* **Exercise brief**:
Copy out the records below exactly as they appear.
------ Data listing
DFT results

crystal & space group & case & method & remark & surface energy γ [J/m²] \\
\hline
Fe$_2$VSc & P4/mmm & (110) facet, 4.1 Å thick layer & DFT-r2SCAN & doubtful & 1.5 \\
Al$_2$Ir & Cmcm & (001) facet, 17.8 Å thick layer & DFT-r2SCAN & - & 1.8 \\
HfGeTe & P4/nmm & (100) facet, 7.7 Å thick layer & rev-vdW-DF2 & doubtful: it includes the strain energy of another functional's geometry & 1.3 \\
Nb$_2$Y$_2$C$_3$ & C2/m & (001) facet, 10.9 Å thick layer & DFT-HSE06 & doubtful: it includes the strain energy of another functional's geometry & 1.8 \\
CoTi & Cmcm & (001) facet, 4.0 Å thick layer & DFT (LDA) & doubtful: it includes the strain energy of another functional's geometry & 2.4 \\
Ni$_2$RhBa$_2$ & R-3m & (10-10) facet, 3.7 Å thick layer & DFT-r2SCAN & doubtful: a label or description may not fit the structure that was computed & 0.7 \\
AlAu$_5$Mg$_4$ & P4/mmm & (110) facet, 9.2 Å thick layer & r²SCAN+D3(BJ)-ATM & doubtful: it includes the strain energy of another functional's geometry & 1.0 \\
CuCaO$_2$ & Cmmm & (110) facet, 13.5 Å thick layer & AM05 & doubtful: it includes the strain energy of another functional's geometry & 1.2 \\
pyrite-type SiN$_2$ & - & (001) facet, 6.7 Å thick layer & WC & - & 2.5 \\
FeLiCs$_2$Cl$_6$ & Fm-3m & (110) facet, 14.1 Å thick layer & DFT-HSE06 & not the ground state & 0.1 \\
Sn$_4$Ru & Ccce & (010) facet, 11.8 Å thick layer & DFT-HSE06 & doubtful: it includes the strain energy of another functional's geometry & 0.7 \\
PtAuAg2 & C2/m & (010) surface, 4.2 Å film & DFT-PBEsol & - & 1.5 \\
In$_3$Rh$_2$ & P-3m1 & (0001) facet, 21.9 Å thick layer & WC & doubtful: it includes the strain energy of another functional's geometry & 1.0 \\
BaAg2 & P6/mmm & (11-20) surface, 14.4 Å film & HSE12 & doubtful: it includes the strain energy of another functional's geometry & 0.6 \\
L12 InAg$_3$ & - & (311) facet, 7.5 Å thick layer & DFT-PBEsol & - & 1.0 \\
AlBaLiF$_6$ & P312 & (11-20) facet, 10.3 Å thick layer & DFT-PBEsol & - & 0.6 \\
cotunnite-type MnF2 & Pnma & (001) surface, 13.7 Å film & DFT-r2SCAN & not the ground state; doubtful: the cells may differ in a second way, such as a distortion that only some of them made, so their differences needn't come from the stated change & 0.5 \\
In$_2$Ti$_2$N & R-3m & (10-11) facet, 8.1 Å thick layer & r²SCAN+rVV10 & doubtful: it includes the strain energy of another functional's geometry & 1.9 \\
ordered Mg$_{0.5}$Hg$_{0.5}$Te & Pmn2$_1$ & (100) facet, 4.6 Å thick layer & DFT-r2SCAN & - & 0.2 \\
GaGe$_2$Bi & I-42d & (110) facet, 10.6 Å thick layer & DFT-r2SCAN & - & 0.7 \\
ZnHf$_2$Si & P2$_1$/m & (110) facet, 8.9 Å thick layer & PET-MAD-S 1.6 (machine-learned potential) & - & 2.5 \\
K2SiH6 & P-3m1 & (11-20) surface, 10.6 Å film & r²SCAN+D4 & doubtful: it includes the strain energy of another functional's geometry & 0.5 \\
Au$_3$Pd$_4$ & Immm & (010) facet, 9.9 Å thick layer & EAM (force field) & - & 1.4 \\
MnCo & Pmma & (100) surface, 5.8 Å film & CHGNet 0.3.0 (machine-learned potential) & - & 1.4 \\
------------
* **Solution below**:
DFT results

crystal & space group & case & method & remark & surface energy γ [J/m²] \\
\hline
Fe$_2$VSc & P4/mmm & (110) facet, 4.1 Å thick layer & DFT-r2SCAN & doubtful & 1.5 \\
Al$_2$Ir & Cmcm & (001) facet, 17.8 Å thick layer & DFT-r2SCAN & - & 1.8 \\
HfGeTe & P4/nmm & (100) facet, 7.7 Å thick layer & rev-vdW-DF2 & doubtful: it includes the strain energy of another functional's geometry & 1.3 \\
Nb$_2$Y$_2$C$_3$ & C2/m & (001) facet, 10.9 Å thick layer & DFT-HSE06 & doubtful: it includes the strain energy of another functional's geometry & 1.8 \\
CoTi & Cmcm & (001) facet, 4.0 Å thick layer & DFT (LDA) & doubtful: it includes the strain energy of another functional's geometry & 2.4 \\
Ni$_2$RhBa$_2$ & R-3m & (10-10) facet, 3.7 Å thick layer & DFT-r2SCAN & doubtful: a label or description may not fit the structure that was computed & 0.7 \\
AlAu$_5$Mg$_4$ & P4/mmm & (110) facet, 9.2 Å thick layer & r²SCAN+D3(BJ)-ATM & doubtful: it includes the strain energy of another functional's geometry & 1.0 \\
CuCaO$_2$ & Cmmm & (110) facet, 13.5 Å thick layer & AM05 & doubtful: it includes the strain energy of another functional's geometry & 1.2 \\
pyrite-type SiN$_2$ & - & (001) facet, 6.7 Å thick layer & WC & - & 2.5 \\
FeLiCs$_2$Cl$_6$ & Fm-3m & (110) facet, 14.1 Å thick layer & DFT-HSE06 & not the ground state & 0.1 \\
Sn$_4$Ru & Ccce & (010) facet, 11.8 Å thick layer & DFT-HSE06 & doubtful: it includes the strain energy of another functional's geometry & 0.7 \\
PtAuAg2 & C2/m & (010) surface, 4.2 Å film & DFT-PBEsol & - & 1.5 \\
In$_3$Rh$_2$ & P-3m1 & (0001) facet, 21.9 Å thick layer & WC & doubtful: it includes the strain energy of another functional's geometry & 1.0 \\
BaAg2 & P6/mmm & (11-20) surface, 14.4 Å film & HSE12 & doubtful: it includes the strain energy of another functional's geometry & 0.6 \\
L12 InAg$_3$ & - & (311) facet, 7.5 Å thick layer & DFT-PBEsol & - & 1.0 \\
AlBaLiF$_6$ & P312 & (11-20) facet, 10.3 Å thick layer & DFT-PBEsol & - & 0.6 \\
cotunnite-type MnF2 & Pnma & (001) surface, 13.7 Å film & DFT-r2SCAN & not the ground state; doubtful: the cells may differ in a second way, such as a distortion that only some of them made, so their differences needn't come from the stated change & 0.5 \\
In$_2$Ti$_2$N & R-3m & (10-11) facet, 8.1 Å thick layer & r²SCAN+rVV10 & doubtful: it includes the strain energy of another functional's geometry & 1.9 \\
ordered Mg$_{0.5}$Hg$_{0.5}$Te & Pmn2$_1$ & (100) facet, 4.6 Å thick layer & DFT-r2SCAN & - & 0.2 \\
GaGe$_2$Bi & I-42d & (110) facet, 10.6 Å thick layer & DFT-r2SCAN & - & 0.7 \\
ZnHf$_2$Si & P2$_1$/m & (110) facet, 8.9 Å thick layer & PET-MAD-S 1.6 (machine-learned potential) & - & 2.5 \\
K2SiH6 & P-3m1 & (11-20) surface, 10.6 Å film & r²SCAN+D4 & doubtful: it includes the strain energy of another functional's geometry & 0.5 \\
Au$_3$Pd$_4$ & Immm & (010) facet, 9.9 Å thick layer & EAM (force field) & - & 1.4 \\
MnCo & Pmma & (100) surface, 5.8 Å film & CHGNet 0.3.0 (machine-learned potential) & - & 1.4 \\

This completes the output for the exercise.